• **Task item**:
Find and copy each line of the data that includes "What".

Stored data:
Task: estimate the ML-r2SCAN+rVV10 result for the (01-13) surface of CaCl2 in P-3m1.
Answer: specific surface energy 0.27 J m-2

Q: What does an ML model of a dielectric-dependent hybrid + SOC give for the Ca$_{0.5}$Pb$_{0.5}$SnO$_{3}$–Ba$_{0.5}$Pb$_{0.5}$Hf$_{0.75}$Ti$_{0.25}$O$_{3}$ heterointerface (substrate: CaTiO$_{3}$(001)) (remark: this method failed a lab check)?
A: The CBO (second layer − the first layer) is -0.28 eV.

Task: estimate the ML-r²SCAN result for tetragonal Pd$_{6}$CoAlZr$_{4}$Sr$_{9}$ in No. 124.
Answer: K$_{0}$ 41.0 GPa

Task: estimate the ML model of the study of adsorption in HSE06+D4 (starting from r2SCAN+rVV10's structures) result for the rhombohedral Y$_{8}$P$_{3}$Te$_{3}$Se (01-15) surface in No. 166.
Answer: ΔE$_{ads}$(CO) at the HSE06-D4 level -2.33 eV

Task: estimate the ML-r²SCAN result for the orthorhombic Al$_{3}$Pt$_{2}$V (101) surface in No. 51.
Answer: WF 4.32 eV

Q: What does ML-HSE give for Cs2SrCdF6 in P21/c?
A: The predicted E$_{gap}$ is 7.09 eV.

Task: estimate the ML-r²SCAN result for Ta2Co on InP(110).
Answer: specific interfacial energy 0.43 J m-2

Q: What does ML-r2SCAN+rVV10 give for I4/mmm Bi2O2Se(101) on Pm-3m TiO(100) (remark: this method failed a lab check)?
A: The ideal work of separation (W$_{sep}$) is 2.17 J m-2.

Q: What does ML-r2SCAN with HSE06 band edges give for a K-on-Ba substitution (K$_{Ba}$) in orthorhombic AuBaSF in No. 67 (in the growth environment that most promotes this defect) (remark: further charges may be stable)?
A: The formation energy with the Fermi level at midgap is -0.65 eV.

Q: What does ML-r²SCAN give for ErAu$_{2}$/SiGe (110)?
A: The specific interfacial energy is 0.72 J m-2.

Task: estimate the ML-r²SCAN result for W2IrNi in Pmm2.
Answer: K$_{0}$ 325 GPa

Q: What does ML-r2SCAN+rVV10 give for the monoclinic Cu$_{3}$TlSe$_{2}$ (60-1) surface in No. 12?
A: The specific surface energy is 0.42 J m-2.

Task: estimate the ML model of a dielectric-dependent hybrid + SOC result for the La$_{0.5}$Bi$_{0.5}$ScO$_{3}$–lead titanate heterointerface (substrate: LaScO$_{3}$(001)) (remark: this method failed a lab check).
Answer: VBO (first layer − the second layer) -0.34 eV

Task: estimate the ML-r²SCAN result for hexagonal TiZrB$_{4}$ in No. 191.
Answer: shear modulus 249 GPa

Q: What does ML-r2SCAN with HSE06 band edges give for interstitial Si (Si$_{i}$) in trigonal Si$_{9}$O$_{17}$ in No. 144 (remark: further charges may be stable)?
A: The E(1+/0) - E$_{VBM}$ is 2.80 eV.

Q: What does ML-r2SCAN+rVV10 with HSE06 band edges give for the bismuth (0001)/zirconia (210) (polar orthorhombic hafnia structure) interface?
A: The n-type Schottky barrier height is 2.22 eV.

* a-Ge4Se85S11: ML-r2SCAN with HSE06's shift (remark: a learned potential made the glass; this method failed a lab check) predicted E_Tauc 1.55 eV
* amorphous Si50La34Mo16 oxide: ML-r2SCAN with HSE06's shift (remark: a learned potential made the glass; this method failed a lab check) predicted E_Tauc 4.36 eV
* amorphous Ti63Si37 oxynitride with 26% N: ML-r2SCAN with HSE06's shift (remark: a learned potential made the glass; this method failed a lab check) predicted E_Tauc 3.47 eV
* amorphous 26.9Y2O3–26.9Ta2O5–46.2HfO2 (mol%): ML-r2SCAN with HSE06's shift (remark: a learned potential made the glass; this method failed a lab check) predicted E_Tauc 5.00 eV
* amorphous Si85Mg15 oxynitride with 67% N: ML-r2SCAN with HSE06's shift (remark: a learned potential made the glass; this method failed a lab check) predicted E_Tauc 4.90 eV
* a-Sb25S48Ti27: ML-r2SCAN with HSE06's shift (remark: a learned potential made the glass; this method failed a lab check) predicted E_Tauc 1.55 eV
* amorphous 57SnO2–26.6In2O3–16.5SiO2 (mol%): ML-r2SCAN with HSE06's shift (remark: a learned potential made the glass; this method failed a lab check) predicted E_Tauc 2.46 eV
* amorphous 43.9La2O3–25.9BaO–24.5HfO2–5.8TiO2 (mol%): ML-r2SCAN with HSE06's shift (remark: a learned potential made the glass; this method failed a lab check) predicted E_Tauc 4.83 eV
| Crystal | Symmetry | Functional | Minimum plasma frequency [eV] |
|---|---|---|---|
| CdMnPd12Ti3Zr4 | R32 | ML-DFT-r2SCAN | 2.17 |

ordered MgSe0.75S0.25 (Pmn21, orthorhombic), B_i defect / an ML model of the study of a defect (r²SCAN, against HSE06's band edges) (remark: further charges may be stable) / defect's formation energy in mid-gap, under the growth that favours it: 4.28 eV
B10H19NO (P21, monoclinic) / ML-hybrid DFT (HSE06) / estimated band gap: 6.38 eV
BaSi/AlN(000-1) stack / ML-r²SCAN with HSE06 band edges (remark: this method failed a lab check) / electron barrier: 3.01 eV
amorphous 84.4SiO2–11.6B2O3–4La2O3 (mol%) / ML-r²SCAN+rVV10 (remark: a learned potential made the glass) / Young's modulus: 54 GPa
K7Na2LiTe (P3m1) / ML-DFT (r2SCAN) / formation energy: -0.30 eV/atom
amorphous Si0.68Al0.26Ca0.06O1.272N0.359 / ML-DFT (r2SCAN) (remark: a learned potential made the glass) / static dielectric constant: 6.40
amorphous Mg6Se94 / ML-r²SCAN with HSE06's shift (remark: a learned potential made the glass; this method failed a lab check) / estimated Tauc gap: 1.46 eV
In0.5Ga0.5As0.5625P0.4375/Ge heterojunction on a (001) InP substrate / ML-HSE06 + SOC (remark: this method failed a lab check) / electron barrier from the first layer into the second: -0.11 eV
Cs2Al2P2O7(1 0 0) surface (P1, triclinic), from the bulk band edges / ML-hybrid DFT (HSE06) / ionization potential: 5.71 eV
amorphous Zn69Ag31 oxide / ML-r²SCAN+rVV10 (remark: a learned potential made the glass) / density: 6.25 g/cm³
CuAuGa2Te2Se2 (C2, monoclinic) / ML-r²SCAN+rVV10 / formation energy: -0.33 eV/atom
Ba4Ra2Tb3Sb3O18 (P1, triclinic) / ML-DFT (r2SCAN) / electronic permittivity: 3.99
monolayer PbI2 on NbN(100) / ML-r²SCAN+rVV10 / unrelaxed work of separation: 1.02 J/m²
ordered Zn0.6Hg0.4S (Pmn21, orthorhombic) / ML-r²SCAN+rVV10 / formation energy: -0.64 eV/atom
YMo16O44(-2 1 2) surface (P1, triclinic), from the bulk band edges / ML-hybrid DFT (HSE06) / ionization potential: 6.62 eV
Al(111) on MgSiN2(010) (β-NaFeO2 structure) / ML-r²SCAN+rVV10 (remark: this method failed a lab check) / work of separation: 1.76 J/m²
BaCaNI (R-3m, rhombohedral) / ML-hybrid DFT (HSE06) / estimated band gap: 2.46 eV
Ca3Au2Ge4 (Aea2, orthorhombic) / ML-DFT (r2SCAN) / shear modulus: 32.8 GPa
molybdenum(V) sulfide(2 0 1) surface (C2/m, monoclinic), from the bulk band edges / ML-DFT (r2SCAN) / ionization potential: 5.45 eV
SrV2F12 (C2) / ML-hybrid DFT (HSE06) / estimated band gap: 5.08 eV
monolayer TiS3 supported on Cd(0001) / ML-r²SCAN+rVV10 with HSE06 band edges (remark: this method failed a lab check) / electron barrier: 0.17 eV
LaPt2GaAl (P4/nmm, tetragonal) / ML-DFT (r2SCAN) / resistivity at 300 K: 55 μΩ cm
zinc (I41/amd, tetragonal), dilute Ga impurity / ML-DFT (r2SCAN) / heat of solution from its element: 0.16 eV
R3m GeTe(11-20) on top of I-4 ZnIn2Se4(100) / ML-r²SCAN+rVV10 with HSE06 band edges / valence offset (film less substrate): 1.55 eV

ML-estimated elastic constant C44 of CoZn is 92 GPa at RT.
ML-estimated elastic constant C44 of Pd7Ge is 97 GPa at RT.
ML-estimated bulk modulus of Pt8Hf3Lu (P63/mmc, hexagonal) is 270 GPa at RT.
ML-estimated total thermal conductivity of PbBa2Ge5 is 4.72 W/mK at RT.
ML-estimated melting temperature T_m of GdSbO4 is 2139 K at RT.
ML-estimated total thermal conductivity of MnCr6P4 is 2.98 W/mK at RT.
ML-estimated formation enthalpy of CdV2 is -0.01 eV/atom at RT.
ML-estimated formation enthalpy of SnFeCs2S4 is -1.1 eV/atom at RT.
ML-estimated band gap of Rb3Sb2F9 is 4.99 eV at RT.
ML-estimated formation enthalpy of PtAl4Co is -0.62 eV/atom at RT.
ML-estimated bulk modulus of CdBr2O2 (Ccce) is 27 GPa at RT.
ML-estimated total thermal conductivity of TlRuS2 (I-42d) is 1.94 W/mK at RT.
According to ML-r2SCAN+U, Ir₂Fe₃Ag₅O₁₀ (P1, no. 1) (remark: without LO-TO splitting) has a maximum zone-center phonon frequency (no LO-TO splitting) of 654 cm^-1.
According to ML-DFT (r2SCAN), ZnMgTeS (P3m1, no. 156) (remark: without LO-TO splitting) has a maximum zone-center phonon frequency (no LO-TO splitting) of 332 cm^-1.
At the ML-DFT (r2SCAN) level, Zn₃Al₂C₅N₁₀ (I4̄2d, no. 122) (remark: without LO-TO splitting) shows a maximum zone-center phonon frequency (no LO-TO splitting) of 2340 cm^-1.
At the ML-DFT (r2SCAN) level, TiAs12O20 (I23) (remark: without LO-TO splitting) shows a maximum zone-center phonon frequency (no LO-TO splitting) of 830 cm^-1.
According to ML-DFT (r2SCAN), HgFe₂ (I4/mmm, no. 139) (remark: without LO-TO splitting) has a maximum zone-center phonon frequency (no LO-TO splitting) of 258 cm^-1.
According to ML-r2SCAN+rVV10, SnCa₄Se₅ (I4, no. 79) (remark: without LO-TO splitting) has a maximum zone-center phonon frequency (no LO-TO splitting) of 206 cm^-1.
According to ML-r2SCAN+rVV10, NpCsS₃ (Pm3̄m, no. 221) (remark: without LO-TO splitting) has a maximum zone-center phonon frequency (no LO-TO splitting) of 267 cm^-1.
At the ML-r2SCAN+rVV10 level, Tl₂Li₂GeS₄ (Fmm2, no. 42) (remark: without LO-TO splitting) shows a maximum zone-center phonon frequency (no LO-TO splitting) of 436 cm^-1.
According to ML-DFT (r2SCAN), Zn₉SiW₅ (P6₃/mmc, no. 194) (remark: without LO-TO splitting) has a maximum zone-center phonon frequency (no LO-TO splitting) of 348 cm^-1.
According to ML-DFT (r2SCAN), Ba3MoO6 (R3) (remark: without LO-TO splitting) has a maximum zone-center phonon frequency (no LO-TO splitting) of 739 cm^-1.
According to ML-r2SCAN0, Sc3InO6 (Ia-3) (remark: without LO-TO splitting) has a maximum zone-center phonon frequency (no LO-TO splitting) of 668 cm^-1.
At the ML-DFT (r2SCAN) level, PdZnF₆ (P3̄1c, no. 163) (remark: without LO-TO splitting) shows a maximum zone-center phonon frequency (no LO-TO splitting) of 621 cm^-1.
According to ML-DFT (r2SCAN), TaRb₃O₄ (P6₃, no. 173) (remark: without LO-TO splitting) has a maximum zone-center phonon frequency (no LO-TO splitting) of 842 cm^-1.
At the ML-r2SCAN+rVV10 level, Rh₂PbS₄ (Pnma, no. 62) (remark: without LO-TO splitting) shows a maximum zone-center phonon frequency (no LO-TO splitting) of 384 cm^-1.
At the ML-r2SCAN+rVV10 level, Cd₃TeS₂ (Pmmm, no. 47) (remark: without LO-TO splitting) shows a maximum zone-center phonon frequency (no LO-TO splitting) of 284 cm^-1.
At the ML-DFT (r2SCAN) level, Ac2O3 (P-3m1) (remark: without LO-TO splitting) shows a maximum zone-center phonon frequency (no LO-TO splitting) of 411 cm^-1.
At the ML-PBEsol+U level, SnMn₃Sb₂S₉ (P2₁/c, no. 14) (remark: without LO-TO splitting) shows a maximum zone-center phonon frequency (no LO-TO splitting) of 347 cm^-1.
At the ML-DFT (r2SCAN) level, CrZr₂CaBa₄O₁₂ (Fm3̄m, no. 225) (remark: without LO-TO splitting) shows a maximum zone-center phonon frequency (no LO-TO splitting) of 783 cm^-1.
At the ML-DFT (r2SCAN) level, BAuO₃ (Pbcm, no. 57) (remark: without LO-TO splitting) shows a maximum zone-center phonon frequency (no LO-TO splitting) of 1333 cm^-1.
According to ML-DFT (r2SCAN), RhW (Pm3̄m, no. 221) (remark: without LO-TO splitting) has a maximum zone-center phonon frequency (no LO-TO splitting) of 166 cm^-1.
According to ML-DFT (r2SCAN), Bi₄GeSe₇ (P3̄m1, no. 164) (remark: without LO-TO splitting) has a maximum zone-center phonon frequency (no LO-TO splitting) of 189 cm^-1.
According to ML-r2SCAN+rVV10, Y13GeSe11S2 (P-3m1) (remark: without LO-TO splitting) has a maximum zone-center phonon frequency (no LO-TO splitting) of 292 cm^-1.
At the ML-r2SCAN+rVV10 level, MoWTeSeS₂ (P3m1, no. 156) (remark: without LO-TO splitting) shows a maximum zone-center phonon frequency (no LO-TO splitting) of 432 cm^-1.
According to ML-r2SCANh, MoSi₂O₇ (Pnc2, no. 30) (remark: without LO-TO splitting) has a maximum zone-center phonon frequency (no LO-TO splitting) of 1228 cm^-1.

• **Solution below**:
Q: What does an ML model of a dielectric-dependent hybrid + SOC give for the Ca$_{0.5}$Pb$_{0.5}$SnO$_{3}$–Ba$_{0.5}$Pb$_{0.5}$Hf$_{0.75}$Ti$_{0.25}$O$_{3}$ heterointerface (substrate: CaTiO$_{3}$(001)) (remark: this method failed a lab check)?
Q: What does ML-HSE give for Cs2SrCdF6 in P21/c?
Q: What does ML-r2SCAN+rVV10 give for I4/mmm Bi2O2Se(101) on Pm-3m TiO(100) (remark: this method failed a lab check)?
Q: What does ML-r2SCAN with HSE06 band edges give for a K-on-Ba substitution (K$_{Ba}$) in orthorhombic AuBaSF in No. 67 (in the growth environment that most promotes this defect) (remark: further charges may be stable)?
Q: What does ML-r²SCAN give for ErAu$_{2}$/SiGe (110)?
Q: What does ML-r2SCAN+rVV10 give for the monoclinic Cu$_{3}$TlSe$_{2}$ (60-1) surface in No. 12?
Q: What does ML-r2SCAN with HSE06 band edges give for interstitial Si (Si$_{i}$) in trigonal Si$_{9}$O$_{17}$ in No. 144 (remark: further charges may be stable)?
Q: What does ML-r2SCAN+rVV10 with HSE06 band edges give for the bismuth (0001)/zirconia (210) (polar orthorhombic hafnia structure) interface?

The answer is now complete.